▶ [Task prompt] The answer should consist of every line of the material, repeated verbatim.

▶ [Information supplied]
Surrogate-model predictions

- hexagonal La(0001)/NiSi<sub>2</sub>(110): ML-estimated r2SCAN+rVV10 work of separation 2.74 J/m2
- P21/m TiS3(001) on P21/c HfO2(10-1): ML-estimated r2SCAN+rVV10 work of separation 0.5 J/m2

▶ [Output of the exercise]
Surrogate-model predictions

- hexagonal La(0001)/NiSi<sub>2</sub>(110): ML-estimated r2SCAN+rVV10 work of separation 2.74 J/m2
- P21/m TiS3(001) on P21/c HfO2(10-1): ML-estimated r2SCAN+rVV10 work of separation 0.5 J/m2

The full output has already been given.